**Work instruction**
Output only the lines below from the one containing "W 1.8 4.617 29.04" to the one containing "Zn -1.766 7.977 32.525", exactly as written, both ends kept.

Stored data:
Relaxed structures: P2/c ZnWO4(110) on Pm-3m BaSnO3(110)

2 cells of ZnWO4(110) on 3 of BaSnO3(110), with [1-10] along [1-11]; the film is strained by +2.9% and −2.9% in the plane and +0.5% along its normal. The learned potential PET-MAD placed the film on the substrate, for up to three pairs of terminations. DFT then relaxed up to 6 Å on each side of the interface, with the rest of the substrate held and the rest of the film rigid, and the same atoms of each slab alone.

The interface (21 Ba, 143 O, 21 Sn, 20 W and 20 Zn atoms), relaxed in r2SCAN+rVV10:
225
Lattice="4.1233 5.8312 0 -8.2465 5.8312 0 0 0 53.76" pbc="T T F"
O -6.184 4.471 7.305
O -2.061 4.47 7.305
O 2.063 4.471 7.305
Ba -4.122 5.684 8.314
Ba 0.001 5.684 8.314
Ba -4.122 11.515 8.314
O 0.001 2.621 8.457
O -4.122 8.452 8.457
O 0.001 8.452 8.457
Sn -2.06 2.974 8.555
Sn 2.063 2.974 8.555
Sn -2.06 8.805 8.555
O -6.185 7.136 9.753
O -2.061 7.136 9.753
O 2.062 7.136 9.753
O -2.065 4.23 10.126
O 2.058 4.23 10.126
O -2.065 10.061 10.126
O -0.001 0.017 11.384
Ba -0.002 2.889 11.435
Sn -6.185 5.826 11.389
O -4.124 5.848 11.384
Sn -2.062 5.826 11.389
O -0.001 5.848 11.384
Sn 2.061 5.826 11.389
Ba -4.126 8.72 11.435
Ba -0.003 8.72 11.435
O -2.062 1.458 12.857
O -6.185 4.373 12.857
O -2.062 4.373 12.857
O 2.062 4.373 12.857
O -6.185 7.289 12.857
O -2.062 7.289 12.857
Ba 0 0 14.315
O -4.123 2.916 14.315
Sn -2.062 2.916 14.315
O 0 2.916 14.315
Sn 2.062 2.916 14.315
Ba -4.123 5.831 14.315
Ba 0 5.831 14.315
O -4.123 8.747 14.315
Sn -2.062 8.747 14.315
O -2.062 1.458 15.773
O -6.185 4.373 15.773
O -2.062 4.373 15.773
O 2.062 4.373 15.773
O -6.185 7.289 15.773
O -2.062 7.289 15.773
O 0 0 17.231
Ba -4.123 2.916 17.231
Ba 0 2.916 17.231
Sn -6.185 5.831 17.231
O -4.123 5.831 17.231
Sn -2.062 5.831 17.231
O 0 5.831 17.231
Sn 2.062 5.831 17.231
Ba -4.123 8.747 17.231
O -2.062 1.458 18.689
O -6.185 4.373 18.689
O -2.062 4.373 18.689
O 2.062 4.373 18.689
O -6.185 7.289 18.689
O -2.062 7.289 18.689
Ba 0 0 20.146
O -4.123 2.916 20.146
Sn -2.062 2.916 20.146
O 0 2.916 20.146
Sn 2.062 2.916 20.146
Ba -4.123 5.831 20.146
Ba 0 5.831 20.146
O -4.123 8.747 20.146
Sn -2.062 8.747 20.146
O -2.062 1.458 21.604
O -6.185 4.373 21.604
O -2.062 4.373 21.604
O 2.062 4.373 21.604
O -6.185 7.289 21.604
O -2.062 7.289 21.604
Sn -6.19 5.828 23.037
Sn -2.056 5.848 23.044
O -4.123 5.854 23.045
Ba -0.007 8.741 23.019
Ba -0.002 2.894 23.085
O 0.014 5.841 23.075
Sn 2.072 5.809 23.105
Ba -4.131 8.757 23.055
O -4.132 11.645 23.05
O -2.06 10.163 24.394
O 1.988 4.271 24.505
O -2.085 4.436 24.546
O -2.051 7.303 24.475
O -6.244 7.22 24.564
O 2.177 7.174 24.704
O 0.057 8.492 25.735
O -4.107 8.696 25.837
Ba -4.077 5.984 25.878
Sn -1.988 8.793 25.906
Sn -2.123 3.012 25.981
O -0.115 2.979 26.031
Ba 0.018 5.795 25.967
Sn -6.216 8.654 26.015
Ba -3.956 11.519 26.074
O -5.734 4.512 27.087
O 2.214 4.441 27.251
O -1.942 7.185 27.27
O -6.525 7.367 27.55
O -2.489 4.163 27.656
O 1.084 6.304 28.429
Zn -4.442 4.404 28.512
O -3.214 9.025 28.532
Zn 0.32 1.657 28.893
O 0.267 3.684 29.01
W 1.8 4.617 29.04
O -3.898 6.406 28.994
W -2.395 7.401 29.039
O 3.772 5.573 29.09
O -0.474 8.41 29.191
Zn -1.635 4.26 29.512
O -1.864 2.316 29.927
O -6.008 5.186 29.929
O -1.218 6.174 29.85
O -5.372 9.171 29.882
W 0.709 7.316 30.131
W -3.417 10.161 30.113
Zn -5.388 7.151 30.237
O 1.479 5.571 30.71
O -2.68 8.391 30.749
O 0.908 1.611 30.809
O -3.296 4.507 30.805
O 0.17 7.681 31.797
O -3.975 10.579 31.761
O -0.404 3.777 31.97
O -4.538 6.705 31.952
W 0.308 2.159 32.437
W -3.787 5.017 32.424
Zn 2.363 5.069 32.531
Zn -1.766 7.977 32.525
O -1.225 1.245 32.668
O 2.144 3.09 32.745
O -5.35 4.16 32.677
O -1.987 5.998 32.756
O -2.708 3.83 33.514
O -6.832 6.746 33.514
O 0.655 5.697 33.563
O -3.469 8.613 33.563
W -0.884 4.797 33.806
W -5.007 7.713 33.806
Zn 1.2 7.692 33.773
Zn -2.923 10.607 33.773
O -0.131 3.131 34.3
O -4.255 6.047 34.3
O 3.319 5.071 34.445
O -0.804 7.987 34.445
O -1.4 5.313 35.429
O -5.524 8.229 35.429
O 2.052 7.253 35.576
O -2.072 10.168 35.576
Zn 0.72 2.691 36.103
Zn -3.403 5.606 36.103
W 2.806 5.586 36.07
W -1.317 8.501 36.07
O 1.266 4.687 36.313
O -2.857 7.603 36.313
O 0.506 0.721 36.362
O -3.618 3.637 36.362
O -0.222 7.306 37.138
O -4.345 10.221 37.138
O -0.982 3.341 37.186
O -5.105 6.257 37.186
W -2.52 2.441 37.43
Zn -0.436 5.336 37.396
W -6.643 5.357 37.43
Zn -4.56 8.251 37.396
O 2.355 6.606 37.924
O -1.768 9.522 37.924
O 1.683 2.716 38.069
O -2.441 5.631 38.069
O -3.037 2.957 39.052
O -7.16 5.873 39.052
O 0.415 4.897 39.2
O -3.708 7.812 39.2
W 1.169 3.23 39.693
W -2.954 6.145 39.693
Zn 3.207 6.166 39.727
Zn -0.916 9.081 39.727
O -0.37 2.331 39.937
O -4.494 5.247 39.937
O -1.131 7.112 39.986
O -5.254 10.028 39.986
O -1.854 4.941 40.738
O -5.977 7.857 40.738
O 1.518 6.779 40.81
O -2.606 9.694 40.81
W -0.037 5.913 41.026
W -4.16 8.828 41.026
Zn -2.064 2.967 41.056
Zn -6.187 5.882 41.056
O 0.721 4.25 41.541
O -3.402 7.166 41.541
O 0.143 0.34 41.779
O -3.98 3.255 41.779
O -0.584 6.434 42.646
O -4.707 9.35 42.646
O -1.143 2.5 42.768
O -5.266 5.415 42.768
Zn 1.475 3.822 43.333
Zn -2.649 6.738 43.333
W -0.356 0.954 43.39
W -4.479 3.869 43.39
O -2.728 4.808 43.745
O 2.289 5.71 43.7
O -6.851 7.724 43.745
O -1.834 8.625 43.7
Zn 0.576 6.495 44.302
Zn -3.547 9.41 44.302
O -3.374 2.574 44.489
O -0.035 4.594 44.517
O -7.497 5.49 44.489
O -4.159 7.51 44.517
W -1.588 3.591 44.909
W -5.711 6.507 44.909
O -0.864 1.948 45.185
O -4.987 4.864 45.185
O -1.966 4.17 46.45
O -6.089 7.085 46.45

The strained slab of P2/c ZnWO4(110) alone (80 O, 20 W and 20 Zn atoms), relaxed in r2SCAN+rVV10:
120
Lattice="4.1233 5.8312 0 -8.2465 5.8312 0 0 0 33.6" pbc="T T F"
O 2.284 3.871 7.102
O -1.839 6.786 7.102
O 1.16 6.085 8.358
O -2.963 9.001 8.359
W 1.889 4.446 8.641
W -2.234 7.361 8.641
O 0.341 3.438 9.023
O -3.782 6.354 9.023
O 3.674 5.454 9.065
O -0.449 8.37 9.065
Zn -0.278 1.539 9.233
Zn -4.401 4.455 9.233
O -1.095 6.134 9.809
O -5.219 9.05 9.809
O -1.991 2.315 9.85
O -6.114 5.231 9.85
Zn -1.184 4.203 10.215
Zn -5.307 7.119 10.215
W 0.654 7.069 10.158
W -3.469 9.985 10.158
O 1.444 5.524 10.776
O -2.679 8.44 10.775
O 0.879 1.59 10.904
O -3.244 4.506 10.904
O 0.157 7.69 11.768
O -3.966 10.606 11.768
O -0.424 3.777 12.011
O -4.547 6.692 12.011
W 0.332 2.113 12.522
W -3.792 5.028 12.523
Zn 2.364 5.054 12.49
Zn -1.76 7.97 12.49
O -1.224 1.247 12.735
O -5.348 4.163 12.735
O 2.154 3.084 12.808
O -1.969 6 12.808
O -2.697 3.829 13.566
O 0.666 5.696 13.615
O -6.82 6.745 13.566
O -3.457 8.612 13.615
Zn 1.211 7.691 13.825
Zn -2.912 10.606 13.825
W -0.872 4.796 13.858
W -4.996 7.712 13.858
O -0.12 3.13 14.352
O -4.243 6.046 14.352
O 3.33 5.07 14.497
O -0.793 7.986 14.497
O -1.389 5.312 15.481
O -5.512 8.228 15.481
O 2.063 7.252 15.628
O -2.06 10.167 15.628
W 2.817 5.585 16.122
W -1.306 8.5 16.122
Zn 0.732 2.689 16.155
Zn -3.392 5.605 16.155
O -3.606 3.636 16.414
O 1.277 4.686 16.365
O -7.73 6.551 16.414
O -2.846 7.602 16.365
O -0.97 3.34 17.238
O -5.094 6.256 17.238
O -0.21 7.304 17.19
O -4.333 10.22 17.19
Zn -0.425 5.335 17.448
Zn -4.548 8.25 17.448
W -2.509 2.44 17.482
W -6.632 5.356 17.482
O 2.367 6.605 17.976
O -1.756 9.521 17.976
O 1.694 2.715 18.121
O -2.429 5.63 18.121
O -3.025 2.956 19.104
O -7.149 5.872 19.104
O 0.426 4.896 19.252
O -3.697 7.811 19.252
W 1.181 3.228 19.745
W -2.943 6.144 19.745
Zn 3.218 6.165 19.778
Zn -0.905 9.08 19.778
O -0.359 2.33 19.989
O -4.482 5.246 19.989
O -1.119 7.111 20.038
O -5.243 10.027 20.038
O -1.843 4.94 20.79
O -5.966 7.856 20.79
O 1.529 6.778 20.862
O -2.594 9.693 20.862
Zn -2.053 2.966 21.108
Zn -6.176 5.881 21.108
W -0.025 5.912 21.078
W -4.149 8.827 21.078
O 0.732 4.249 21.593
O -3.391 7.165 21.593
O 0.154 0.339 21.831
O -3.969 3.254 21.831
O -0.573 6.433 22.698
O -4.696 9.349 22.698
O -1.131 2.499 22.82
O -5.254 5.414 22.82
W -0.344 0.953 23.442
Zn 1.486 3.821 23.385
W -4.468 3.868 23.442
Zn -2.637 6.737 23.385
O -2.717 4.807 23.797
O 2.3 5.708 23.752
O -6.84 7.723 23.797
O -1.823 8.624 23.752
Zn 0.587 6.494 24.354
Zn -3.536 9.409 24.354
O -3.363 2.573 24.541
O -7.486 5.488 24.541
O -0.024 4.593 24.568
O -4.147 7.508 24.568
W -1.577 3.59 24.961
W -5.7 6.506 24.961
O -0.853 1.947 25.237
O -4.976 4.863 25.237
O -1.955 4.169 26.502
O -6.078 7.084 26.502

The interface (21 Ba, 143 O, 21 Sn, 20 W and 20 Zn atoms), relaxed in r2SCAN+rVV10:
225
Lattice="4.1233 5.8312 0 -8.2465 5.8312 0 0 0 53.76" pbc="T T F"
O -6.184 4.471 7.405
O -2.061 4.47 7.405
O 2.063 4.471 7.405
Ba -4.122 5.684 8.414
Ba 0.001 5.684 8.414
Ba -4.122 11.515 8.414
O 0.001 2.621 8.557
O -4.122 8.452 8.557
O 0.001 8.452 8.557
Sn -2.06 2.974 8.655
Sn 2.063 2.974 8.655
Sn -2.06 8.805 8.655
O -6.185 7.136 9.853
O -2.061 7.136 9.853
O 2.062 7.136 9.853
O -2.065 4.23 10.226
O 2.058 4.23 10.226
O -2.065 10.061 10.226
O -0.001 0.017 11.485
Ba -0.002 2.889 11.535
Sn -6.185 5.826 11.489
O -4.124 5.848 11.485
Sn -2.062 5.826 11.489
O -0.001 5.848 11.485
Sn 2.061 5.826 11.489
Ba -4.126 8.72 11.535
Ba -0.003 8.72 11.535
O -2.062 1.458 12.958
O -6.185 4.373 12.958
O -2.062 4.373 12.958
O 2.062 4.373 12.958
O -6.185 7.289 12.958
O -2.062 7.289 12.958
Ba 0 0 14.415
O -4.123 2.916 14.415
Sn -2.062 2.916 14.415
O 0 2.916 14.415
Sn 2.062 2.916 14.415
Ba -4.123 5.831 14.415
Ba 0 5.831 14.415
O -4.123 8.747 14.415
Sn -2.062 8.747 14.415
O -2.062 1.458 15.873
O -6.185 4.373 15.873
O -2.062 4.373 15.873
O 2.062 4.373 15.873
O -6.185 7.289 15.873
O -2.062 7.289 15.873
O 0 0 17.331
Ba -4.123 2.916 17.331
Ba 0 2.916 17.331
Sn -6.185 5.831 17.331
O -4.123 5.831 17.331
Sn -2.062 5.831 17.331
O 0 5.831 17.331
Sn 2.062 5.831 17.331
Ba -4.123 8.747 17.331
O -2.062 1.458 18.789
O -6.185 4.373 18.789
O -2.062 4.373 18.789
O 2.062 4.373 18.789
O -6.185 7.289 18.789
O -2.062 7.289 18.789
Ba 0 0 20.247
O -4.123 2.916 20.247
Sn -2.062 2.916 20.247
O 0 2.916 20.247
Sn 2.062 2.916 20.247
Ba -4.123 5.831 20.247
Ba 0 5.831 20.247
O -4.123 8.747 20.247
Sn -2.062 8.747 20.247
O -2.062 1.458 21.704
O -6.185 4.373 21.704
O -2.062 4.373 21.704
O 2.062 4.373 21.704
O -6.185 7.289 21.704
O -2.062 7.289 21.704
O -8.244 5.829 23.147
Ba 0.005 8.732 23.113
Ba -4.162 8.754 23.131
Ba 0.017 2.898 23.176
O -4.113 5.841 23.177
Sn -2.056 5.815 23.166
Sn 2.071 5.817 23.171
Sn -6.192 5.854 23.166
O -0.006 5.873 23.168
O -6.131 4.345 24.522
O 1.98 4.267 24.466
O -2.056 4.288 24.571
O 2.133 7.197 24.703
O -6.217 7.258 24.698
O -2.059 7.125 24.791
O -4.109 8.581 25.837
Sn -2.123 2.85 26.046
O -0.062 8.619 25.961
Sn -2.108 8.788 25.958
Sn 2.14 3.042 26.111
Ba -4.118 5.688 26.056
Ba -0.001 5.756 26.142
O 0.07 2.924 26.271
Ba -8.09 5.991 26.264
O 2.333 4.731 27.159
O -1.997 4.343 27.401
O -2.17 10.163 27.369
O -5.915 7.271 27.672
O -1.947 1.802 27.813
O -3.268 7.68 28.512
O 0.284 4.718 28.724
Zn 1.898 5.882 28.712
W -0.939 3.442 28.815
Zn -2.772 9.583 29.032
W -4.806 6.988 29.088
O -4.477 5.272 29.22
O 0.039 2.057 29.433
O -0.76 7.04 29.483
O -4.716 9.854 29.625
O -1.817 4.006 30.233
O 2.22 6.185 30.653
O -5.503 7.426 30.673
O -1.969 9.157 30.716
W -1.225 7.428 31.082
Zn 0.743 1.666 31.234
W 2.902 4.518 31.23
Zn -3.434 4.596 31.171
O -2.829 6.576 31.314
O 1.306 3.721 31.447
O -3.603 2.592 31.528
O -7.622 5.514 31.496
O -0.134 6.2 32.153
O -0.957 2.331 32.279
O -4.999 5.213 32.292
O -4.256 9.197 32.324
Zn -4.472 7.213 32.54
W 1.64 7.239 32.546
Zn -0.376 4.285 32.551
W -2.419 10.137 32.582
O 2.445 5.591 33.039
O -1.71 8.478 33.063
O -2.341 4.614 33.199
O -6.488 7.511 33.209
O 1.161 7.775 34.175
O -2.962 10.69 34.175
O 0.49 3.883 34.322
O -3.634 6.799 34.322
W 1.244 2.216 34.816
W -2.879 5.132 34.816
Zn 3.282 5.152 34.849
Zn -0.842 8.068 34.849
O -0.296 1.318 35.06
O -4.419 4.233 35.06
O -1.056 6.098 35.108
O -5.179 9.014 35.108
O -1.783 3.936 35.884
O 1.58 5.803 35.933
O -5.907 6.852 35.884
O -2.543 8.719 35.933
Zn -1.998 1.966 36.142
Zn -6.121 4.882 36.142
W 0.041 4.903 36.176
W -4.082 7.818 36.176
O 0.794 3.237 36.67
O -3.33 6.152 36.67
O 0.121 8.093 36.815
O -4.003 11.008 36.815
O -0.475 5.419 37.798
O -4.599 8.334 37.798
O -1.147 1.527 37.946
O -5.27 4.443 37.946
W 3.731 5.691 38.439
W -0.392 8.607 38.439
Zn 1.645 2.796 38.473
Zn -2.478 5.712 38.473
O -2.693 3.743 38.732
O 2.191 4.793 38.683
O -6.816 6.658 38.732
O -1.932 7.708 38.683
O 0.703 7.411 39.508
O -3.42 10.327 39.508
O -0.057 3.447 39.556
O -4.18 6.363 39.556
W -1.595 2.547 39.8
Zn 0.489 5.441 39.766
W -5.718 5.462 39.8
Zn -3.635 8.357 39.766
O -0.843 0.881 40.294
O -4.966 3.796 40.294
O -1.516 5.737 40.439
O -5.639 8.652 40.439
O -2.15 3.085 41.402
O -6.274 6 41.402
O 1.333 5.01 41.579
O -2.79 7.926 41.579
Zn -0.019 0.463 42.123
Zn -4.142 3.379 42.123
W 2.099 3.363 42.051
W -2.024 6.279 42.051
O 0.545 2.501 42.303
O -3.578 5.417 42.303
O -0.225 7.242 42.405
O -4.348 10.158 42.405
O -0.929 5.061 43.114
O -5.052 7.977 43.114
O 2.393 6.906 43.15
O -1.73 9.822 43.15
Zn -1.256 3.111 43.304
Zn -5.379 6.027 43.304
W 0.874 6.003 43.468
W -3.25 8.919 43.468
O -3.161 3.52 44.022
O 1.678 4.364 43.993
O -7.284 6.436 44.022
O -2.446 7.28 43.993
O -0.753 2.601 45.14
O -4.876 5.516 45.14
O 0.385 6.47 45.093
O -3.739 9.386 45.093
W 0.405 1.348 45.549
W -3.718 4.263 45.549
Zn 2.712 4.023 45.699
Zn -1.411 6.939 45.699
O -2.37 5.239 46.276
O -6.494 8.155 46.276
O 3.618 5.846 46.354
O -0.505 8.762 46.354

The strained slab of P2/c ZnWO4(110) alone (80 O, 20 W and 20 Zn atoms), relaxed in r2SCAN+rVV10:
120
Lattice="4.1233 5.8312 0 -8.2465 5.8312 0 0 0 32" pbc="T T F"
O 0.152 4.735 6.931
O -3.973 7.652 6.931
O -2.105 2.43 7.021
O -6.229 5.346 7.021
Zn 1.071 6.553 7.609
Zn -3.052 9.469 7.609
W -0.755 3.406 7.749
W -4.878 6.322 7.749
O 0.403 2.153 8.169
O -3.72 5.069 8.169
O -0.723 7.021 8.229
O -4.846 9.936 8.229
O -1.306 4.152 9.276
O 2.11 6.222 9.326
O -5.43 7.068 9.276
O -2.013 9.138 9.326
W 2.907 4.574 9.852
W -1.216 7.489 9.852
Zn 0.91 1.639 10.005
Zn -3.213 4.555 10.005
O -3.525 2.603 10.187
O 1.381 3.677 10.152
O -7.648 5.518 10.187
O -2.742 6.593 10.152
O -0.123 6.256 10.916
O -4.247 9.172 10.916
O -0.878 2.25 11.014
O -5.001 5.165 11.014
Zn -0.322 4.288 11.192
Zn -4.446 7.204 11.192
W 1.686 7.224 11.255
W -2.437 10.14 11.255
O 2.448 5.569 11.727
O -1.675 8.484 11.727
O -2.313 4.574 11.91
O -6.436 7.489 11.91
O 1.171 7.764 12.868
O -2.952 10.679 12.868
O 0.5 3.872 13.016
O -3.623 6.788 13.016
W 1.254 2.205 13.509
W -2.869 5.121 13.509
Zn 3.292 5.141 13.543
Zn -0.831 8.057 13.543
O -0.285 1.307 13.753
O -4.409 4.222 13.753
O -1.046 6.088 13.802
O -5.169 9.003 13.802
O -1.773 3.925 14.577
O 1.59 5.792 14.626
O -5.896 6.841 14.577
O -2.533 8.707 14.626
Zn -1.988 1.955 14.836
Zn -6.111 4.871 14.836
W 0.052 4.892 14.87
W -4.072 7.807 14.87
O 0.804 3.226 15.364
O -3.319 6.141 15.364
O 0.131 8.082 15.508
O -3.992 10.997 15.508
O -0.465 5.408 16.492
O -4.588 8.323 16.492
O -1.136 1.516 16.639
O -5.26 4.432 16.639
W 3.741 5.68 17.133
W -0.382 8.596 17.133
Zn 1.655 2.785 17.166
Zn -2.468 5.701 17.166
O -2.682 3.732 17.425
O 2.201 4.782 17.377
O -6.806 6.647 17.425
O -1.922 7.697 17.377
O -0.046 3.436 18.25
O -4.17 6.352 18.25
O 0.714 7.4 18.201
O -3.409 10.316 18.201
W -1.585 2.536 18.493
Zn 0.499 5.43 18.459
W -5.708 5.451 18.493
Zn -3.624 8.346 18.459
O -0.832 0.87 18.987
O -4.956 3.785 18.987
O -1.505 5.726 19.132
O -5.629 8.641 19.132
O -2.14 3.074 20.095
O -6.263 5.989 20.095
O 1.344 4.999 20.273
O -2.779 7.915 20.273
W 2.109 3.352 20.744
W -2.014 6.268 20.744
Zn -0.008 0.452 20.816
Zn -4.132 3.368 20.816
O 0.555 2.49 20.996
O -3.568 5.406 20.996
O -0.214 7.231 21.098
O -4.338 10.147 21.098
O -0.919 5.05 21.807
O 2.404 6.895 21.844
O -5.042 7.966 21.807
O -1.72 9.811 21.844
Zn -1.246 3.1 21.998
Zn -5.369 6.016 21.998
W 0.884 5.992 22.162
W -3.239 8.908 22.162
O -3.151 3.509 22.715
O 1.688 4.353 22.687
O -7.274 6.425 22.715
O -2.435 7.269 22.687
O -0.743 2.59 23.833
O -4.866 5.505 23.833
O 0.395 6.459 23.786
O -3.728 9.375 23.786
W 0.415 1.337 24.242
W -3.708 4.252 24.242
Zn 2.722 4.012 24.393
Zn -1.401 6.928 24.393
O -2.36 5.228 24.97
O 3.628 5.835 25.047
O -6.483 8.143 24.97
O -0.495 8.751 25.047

**Task output**
W 1.8 4.617 29.04
O -3.898 6.406 28.994
W -2.395 7.401 29.039
O 3.772 5.573 29.09
O -0.474 8.41 29.191
Zn -1.635 4.26 29.512
O -1.864 2.316 29.927
O -6.008 5.186 29.929
O -1.218 6.174 29.85
O -5.372 9.171 29.882
W 0.709 7.316 30.131
W -3.417 10.161 30.113
Zn -5.388 7.151 30.237
O 1.479 5.571 30.71
O -2.68 8.391 30.749
O 0.908 1.611 30.809
O -3.296 4.507 30.805
O 0.17 7.681 31.797
O -3.975 10.579 31.761
O -0.404 3.777 31.97
O -4.538 6.705 31.952
W 0.308 2.159 32.437
W -3.787 5.017 32.424
Zn 2.363 5.069 32.531
Zn -1.766 7.977 32.525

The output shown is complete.